▶ _Problem details_
When a line in the data below includes "r²SCAN", pick it out and copy it.

Start of Supplied material

rhombohedral Ga2O3 (10-11) with an AlF3 (01-12) overlayer, fit 2 by r2SCAN+rVV10 => work of separation 1.46 J m-2, shortest interatomic distance across the interface 1.87 Å, interface dipole 2.18 eV
Lu on CdSe(000-1) by r²SCAN => γ_int -2.73 J m-2
trigonal Ba2BrLaN2 [P-3m1] by r2SCAN+rVV10 => atomic volume 24.6 Å3/atom
monolayer GaSe on HfN(100) by r2SCAN+rVV10 with HSE06 band edges (remark: the sheet didn't stay whole; this method failed a lab check: a barrier's change between two contacts, against spectra) => n-type SBH 0.911 eV, p-type SBH 2.08 eV
Ba3V2O8 (01-12) with an AlGaAs2 (100) [zincblende (110)] overlayer by r2SCAN+rVV10 => work of separation 1.32 J m-2, shortest interatomic distance across the interface 1.85 Å, interface dipole 2.54 eV
orthorhombic CdGeIn2N4 [Pmn21] by r²SCAN => ΔH_f -0.11 eV per atom
tetragonal Ag2F8Sr [I422] by HSE06 => computed band gap 3.60 eV
SnSe (100) (Pnma) with a NaBr (110) overlayer by r2SCAN+rVV10 => work of separation 0.299 J m-2, shortest interatomic distance across the interface 3.11 Å, interface dipole 0.0296 eV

End of Supplied material

▶ _Task result_
Lu on CdSe(000-1) by r²SCAN => γ_int -2.73 J m-2
orthorhombic CdGeIn2N4 [Pmn21] by r²SCAN => ΔH_f -0.11 eV per atom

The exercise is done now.